- Exercise directions
Each entry needs to be repeated exactly, with nothing added or removed.

§ §

DFT results

formula; space group; case; functional; remark; result
bare Co(0001) surface; -; "reaction [C2H5O]* + Ru(EtCp)2 → EtCp* + [C2H5O]Ru(EtCp) (Ru(EtCp)2 = bis(ethylcyclopentadienyl)ruthenium) at a full inhibitor layer of ethanol (bound by EtOH → C2H5O* + ½ H2; 5.4 per nm²), 1.47 nm² periodic slab model"; r2SCAN+rVV10; "an inhibitor lifts off the surface, over an unknown barrier; an unconfirmed saddle"; "transition-state Ru–O distance (reacting atoms) 2.61 angstrom; minimum reacting Ru-C separation at the transition state among 5 2.17 angstrom; longest reacting Ru–C distance at the TS (of 5) 2.53 angstrom; transition-state C–Co distance (reacting atoms) 3.19 angstrom"
diamond-cubic Ge; Fd-3m; Sb on Ge's site, charge +1; HSE06; -; "Sb–Ge distance to the 4 nearest Ge neighbors 2.62 angstrom; k_stretch(Sb–Ge) for the 4 nearest Ge atoms 6.7 eV/Å²"
hexagonal gallium nitride; -; substitutional boron on the gallium site paired with a gallium-site vacancy, charge 0, spin 3/2, about C1 symmetry, nucleus: N with 3 Ga at 1.92 to 1.93 Å, 3.61 Å from the atom with the most spin; HSE06; -; "¹⁴N Fermi contact hyperfine constant 12.2 MHz; ¹⁴N dipolar HFCC A_dip (A∥ = A_iso + 2A_dip) 12.3 MHz; ¹⁴N quadrupole coupling constant e²qQ/h 3.92 MHz; asymmetry parameter of the electric-field-gradient (EFG) tensor 0.03; Voronoi atomic spin population ρ 0.809 electrons; s-orbital spin population in the atom's PAW sphere 0.023 electrons"
dissociation of CNH* into CN* and H* on N-terminated ε-TaN(10-11); -; -; r2SCAN+rVV10//rev-vdW-DF2; "the same calculation in rev-vdW-DF2 missed its lab check; a much lower path may exist"; activation energy from the adsorbed reactant 1.20 eV
amorphous In-Ga-Zn oxide (In:Ga:Zn = 1:1:4); -; "Zn atom (bonded to 4 O; to 3 O without the defect; 3.88 Å from the defect) at an O vacancy holding one H (charge +1; as H on metal; the missing O was bonded to 4 Zn; nearest metals Zn at 2.0 Å, Zn at 2.0 Å, Zn at 2.0 Å, Zn at 3.0 Å and Zn at 3.4 Å)"; LAK on r2SCAN geometries; "such values missed their lab check; a learned potential made the glass"; ⁶⁷Zn quadrupolar coupling constant C_Q 34.5 MHz
cluster of 5 In atoms on a WSe2 monolayer; -; most favorable lying-down configuration; r2SCAN+rVV10; -; "shortest In-In internuclear distance in the cluster 2.91 angstrom; minimum distance to surface Se atoms 2.97 angstrom; cluster net charge from Bader analysis 0.67 e; net Hirshfeld spin moment of the cluster 0.4 Bohr magnetons; E_adh, frozen free-cluster reference (positive = bound) 1.81 eV"
Si-terminated fluorite CoSi2(111) roughened by 0.5 monolayer of its own atoms on random lattice sites; -; 2 samples averaged, outermost atomic plane 0.77 Å from the next (Co) plane at cleavage, simulation cell area 147 Å²; r²SCAN; "not checked against measurements; a lower electronic state was found but not used"; "share of surface-reflected electrons that conserve k∥ 0.32; interband reflection fraction for electrons 0.56"
gaseous Rh(hfac)(CO); -; name: carbonyl(hexafluoroacetylacetonato)rhodium; PBE0-D3(BJ)//ωB97X-D3(BJ); -; electronic energy of the triplet state with respect to the singlet state 0.35 eV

§ §

- Problem solution
DFT results

formula; space group; case; functional; remark; result
bare Co(0001) surface; -; "reaction [C2H5O]* + Ru(EtCp)2 → EtCp* + [C2H5O]Ru(EtCp) (Ru(EtCp)2 = bis(ethylcyclopentadienyl)ruthenium) at a full inhibitor layer of ethanol (bound by EtOH → C2H5O* + ½ H2; 5.4 per nm²), 1.47 nm² periodic slab model"; r2SCAN+rVV10; "an inhibitor lifts off the surface, over an unknown barrier; an unconfirmed saddle"; "transition-state Ru–O distance (reacting atoms) 2.61 angstrom; minimum reacting Ru-C separation at the transition state among 5 2.17 angstrom; longest reacting Ru–C distance at the TS (of 5) 2.53 angstrom; transition-state C–Co distance (reacting atoms) 3.19 angstrom"
diamond-cubic Ge; Fd-3m; Sb on Ge's site, charge +1; HSE06; -; "Sb–Ge distance to the 4 nearest Ge neighbors 2.62 angstrom; k_stretch(Sb–Ge) for the 4 nearest Ge atoms 6.7 eV/Å²"
hexagonal gallium nitride; -; substitutional boron on the gallium site paired with a gallium-site vacancy, charge 0, spin 3/2, about C1 symmetry, nucleus: N with 3 Ga at 1.92 to 1.93 Å, 3.61 Å from the atom with the most spin; HSE06; -; "¹⁴N Fermi contact hyperfine constant 12.2 MHz; ¹⁴N dipolar HFCC A_dip (A∥ = A_iso + 2A_dip) 12.3 MHz; ¹⁴N quadrupole coupling constant e²qQ/h 3.92 MHz; asymmetry parameter of the electric-field-gradient (EFG) tensor 0.03; Voronoi atomic spin population ρ 0.809 electrons; s-orbital spin population in the atom's PAW sphere 0.023 electrons"
dissociation of CNH* into CN* and H* on N-terminated ε-TaN(10-11); -; -; r2SCAN+rVV10//rev-vdW-DF2; "the same calculation in rev-vdW-DF2 missed its lab check; a much lower path may exist"; activation energy from the adsorbed reactant 1.20 eV
amorphous In-Ga-Zn oxide (In:Ga:Zn = 1:1:4); -; "Zn atom (bonded to 4 O; to 3 O without the defect; 3.88 Å from the defect) at an O vacancy holding one H (charge +1; as H on metal; the missing O was bonded to 4 Zn; nearest metals Zn at 2.0 Å, Zn at 2.0 Å, Zn at 2.0 Å, Zn at 3.0 Å and Zn at 3.4 Å)"; LAK on r2SCAN geometries; "such values missed their lab check; a learned potential made the glass"; ⁶⁷Zn quadrupolar coupling constant C_Q 34.5 MHz
cluster of 5 In atoms on a WSe2 monolayer; -; most favorable lying-down configuration; r2SCAN+rVV10; -; "shortest In-In internuclear distance in the cluster 2.91 angstrom; minimum distance to surface Se atoms 2.97 angstrom; cluster net charge from Bader analysis 0.67 e; net Hirshfeld spin moment of the cluster 0.4 Bohr magnetons; E_adh, frozen free-cluster reference (positive = bound) 1.81 eV"
Si-terminated fluorite CoSi2(111) roughened by 0.5 monolayer of its own atoms on random lattice sites; -; 2 samples averaged, outermost atomic plane 0.77 Å from the next (Co) plane at cleavage, simulation cell area 147 Å²; r²SCAN; "not checked against measurements; a lower electronic state was found but not used"; "share of surface-reflected electrons that conserve k∥ 0.32; interband reflection fraction for electrons 0.56"
gaseous Rh(hfac)(CO); -; name: carbonyl(hexafluoroacetylacetonato)rhodium; PBE0-D3(BJ)//ωB97X-D3(BJ); -; electronic energy of the triplet state with respect to the singlet state 0.35 eV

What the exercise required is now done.